- ABOUT THIS TASK -
From the records below, transcribe exactly the lines that begin at the line with "frequency 2.40 eV" and end at the line with "Fm-3m Au(111) on", both included.

[Saved data entries]
<<<<

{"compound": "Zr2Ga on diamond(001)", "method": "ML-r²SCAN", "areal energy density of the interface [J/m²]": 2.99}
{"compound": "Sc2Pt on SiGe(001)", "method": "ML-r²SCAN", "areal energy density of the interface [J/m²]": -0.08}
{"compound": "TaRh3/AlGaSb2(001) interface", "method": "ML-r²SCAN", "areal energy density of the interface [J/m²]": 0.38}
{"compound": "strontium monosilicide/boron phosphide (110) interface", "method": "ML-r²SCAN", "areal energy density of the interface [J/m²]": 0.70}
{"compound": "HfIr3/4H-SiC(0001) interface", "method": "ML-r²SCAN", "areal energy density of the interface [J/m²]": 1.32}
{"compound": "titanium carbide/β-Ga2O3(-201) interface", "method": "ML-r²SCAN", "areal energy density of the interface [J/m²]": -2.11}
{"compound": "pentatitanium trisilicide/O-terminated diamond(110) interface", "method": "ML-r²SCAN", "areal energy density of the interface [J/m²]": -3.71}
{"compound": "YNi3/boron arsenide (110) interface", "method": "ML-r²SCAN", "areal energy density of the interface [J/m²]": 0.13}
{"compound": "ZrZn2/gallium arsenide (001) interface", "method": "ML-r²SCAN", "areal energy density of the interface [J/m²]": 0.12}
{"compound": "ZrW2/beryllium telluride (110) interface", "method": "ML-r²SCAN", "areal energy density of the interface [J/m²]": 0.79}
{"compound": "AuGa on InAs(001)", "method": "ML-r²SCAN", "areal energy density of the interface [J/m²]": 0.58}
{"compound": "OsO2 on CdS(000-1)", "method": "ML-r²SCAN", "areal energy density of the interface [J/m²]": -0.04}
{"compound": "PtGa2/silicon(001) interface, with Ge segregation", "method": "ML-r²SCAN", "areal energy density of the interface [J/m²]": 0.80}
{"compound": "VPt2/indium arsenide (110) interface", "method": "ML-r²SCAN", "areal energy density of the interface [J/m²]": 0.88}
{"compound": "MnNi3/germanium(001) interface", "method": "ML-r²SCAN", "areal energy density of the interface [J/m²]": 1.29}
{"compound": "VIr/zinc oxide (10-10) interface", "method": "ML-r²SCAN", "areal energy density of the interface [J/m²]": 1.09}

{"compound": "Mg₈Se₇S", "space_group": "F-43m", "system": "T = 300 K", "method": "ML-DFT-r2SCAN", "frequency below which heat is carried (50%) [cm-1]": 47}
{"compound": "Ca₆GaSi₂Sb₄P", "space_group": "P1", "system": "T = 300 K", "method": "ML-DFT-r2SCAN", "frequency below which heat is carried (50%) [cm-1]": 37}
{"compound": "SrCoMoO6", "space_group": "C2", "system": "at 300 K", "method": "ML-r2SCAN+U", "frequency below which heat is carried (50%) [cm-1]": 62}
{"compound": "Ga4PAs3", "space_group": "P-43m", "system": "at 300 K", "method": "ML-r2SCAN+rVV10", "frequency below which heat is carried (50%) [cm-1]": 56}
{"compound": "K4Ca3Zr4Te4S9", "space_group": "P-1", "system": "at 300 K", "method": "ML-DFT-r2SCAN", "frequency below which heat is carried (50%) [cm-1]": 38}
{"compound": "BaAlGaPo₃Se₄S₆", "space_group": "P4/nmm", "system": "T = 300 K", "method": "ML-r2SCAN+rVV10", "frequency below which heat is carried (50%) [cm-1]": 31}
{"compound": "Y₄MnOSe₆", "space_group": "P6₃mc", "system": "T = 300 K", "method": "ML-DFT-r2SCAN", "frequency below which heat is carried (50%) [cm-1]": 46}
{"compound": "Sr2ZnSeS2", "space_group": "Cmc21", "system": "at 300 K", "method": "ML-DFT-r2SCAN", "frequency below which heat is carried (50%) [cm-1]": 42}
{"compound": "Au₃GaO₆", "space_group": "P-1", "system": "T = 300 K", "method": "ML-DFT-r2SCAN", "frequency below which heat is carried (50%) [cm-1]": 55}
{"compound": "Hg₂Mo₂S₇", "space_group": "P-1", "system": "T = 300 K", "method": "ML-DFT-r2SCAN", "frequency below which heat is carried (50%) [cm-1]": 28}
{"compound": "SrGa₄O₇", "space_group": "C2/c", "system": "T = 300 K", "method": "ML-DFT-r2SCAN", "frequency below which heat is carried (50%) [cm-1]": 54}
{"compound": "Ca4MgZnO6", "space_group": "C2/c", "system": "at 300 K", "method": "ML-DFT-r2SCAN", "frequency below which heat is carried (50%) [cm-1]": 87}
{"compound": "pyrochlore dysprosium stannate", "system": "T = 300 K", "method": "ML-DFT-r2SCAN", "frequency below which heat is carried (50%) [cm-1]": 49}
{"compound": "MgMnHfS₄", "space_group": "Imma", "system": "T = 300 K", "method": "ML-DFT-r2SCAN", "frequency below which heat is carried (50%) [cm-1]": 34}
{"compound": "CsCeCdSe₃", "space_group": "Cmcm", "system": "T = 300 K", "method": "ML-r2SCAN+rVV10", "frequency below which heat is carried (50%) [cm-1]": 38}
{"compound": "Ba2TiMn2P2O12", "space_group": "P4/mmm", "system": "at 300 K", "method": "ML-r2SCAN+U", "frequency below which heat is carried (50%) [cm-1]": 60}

>>>>
<<<<

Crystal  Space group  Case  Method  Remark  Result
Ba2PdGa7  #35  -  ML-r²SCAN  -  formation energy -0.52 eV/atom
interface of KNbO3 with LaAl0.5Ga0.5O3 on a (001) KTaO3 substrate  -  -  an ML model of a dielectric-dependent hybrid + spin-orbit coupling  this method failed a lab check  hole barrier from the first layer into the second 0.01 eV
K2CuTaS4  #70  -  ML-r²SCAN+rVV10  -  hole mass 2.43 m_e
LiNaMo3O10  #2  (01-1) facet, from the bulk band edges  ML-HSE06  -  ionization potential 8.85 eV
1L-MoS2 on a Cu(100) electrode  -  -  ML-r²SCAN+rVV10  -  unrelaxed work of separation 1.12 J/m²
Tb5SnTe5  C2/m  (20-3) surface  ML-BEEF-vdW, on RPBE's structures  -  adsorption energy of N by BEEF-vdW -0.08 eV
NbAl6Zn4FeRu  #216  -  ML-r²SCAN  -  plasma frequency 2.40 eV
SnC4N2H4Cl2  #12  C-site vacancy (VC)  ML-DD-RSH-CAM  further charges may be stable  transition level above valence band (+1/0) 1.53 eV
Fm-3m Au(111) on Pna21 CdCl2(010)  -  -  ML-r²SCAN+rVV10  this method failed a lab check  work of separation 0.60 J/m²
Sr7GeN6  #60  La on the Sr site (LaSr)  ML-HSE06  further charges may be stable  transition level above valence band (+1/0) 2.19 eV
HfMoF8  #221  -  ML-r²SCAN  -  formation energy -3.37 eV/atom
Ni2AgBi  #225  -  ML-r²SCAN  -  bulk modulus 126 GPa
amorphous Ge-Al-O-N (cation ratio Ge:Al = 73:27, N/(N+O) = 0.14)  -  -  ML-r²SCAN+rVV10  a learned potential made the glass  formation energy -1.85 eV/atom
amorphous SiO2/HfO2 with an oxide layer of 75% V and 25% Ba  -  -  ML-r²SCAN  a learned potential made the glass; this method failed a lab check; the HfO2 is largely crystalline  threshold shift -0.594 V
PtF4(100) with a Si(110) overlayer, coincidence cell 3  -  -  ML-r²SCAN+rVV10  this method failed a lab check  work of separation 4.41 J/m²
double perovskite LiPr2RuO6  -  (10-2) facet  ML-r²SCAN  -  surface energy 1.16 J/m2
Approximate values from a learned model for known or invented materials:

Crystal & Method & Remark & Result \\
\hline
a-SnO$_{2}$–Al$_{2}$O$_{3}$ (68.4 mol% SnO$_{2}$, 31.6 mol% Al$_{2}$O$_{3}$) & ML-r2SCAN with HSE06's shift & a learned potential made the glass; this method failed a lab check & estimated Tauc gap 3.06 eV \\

>>>>

- TASK ANSWER -
NbAl6Zn4FeRu  #216  -  ML-r²SCAN  -  plasma frequency 2.40 eV
SnC4N2H4Cl2  #12  C-site vacancy (VC)  ML-DD-RSH-CAM  further charges may be stable  transition level above valence band (+1/0) 1.53 eV
Fm-3m Au(111) on Pna21 CdCl2(010)  -  -  ML-r²SCAN+rVV10  this method failed a lab check  work of separation 0.60 J/m²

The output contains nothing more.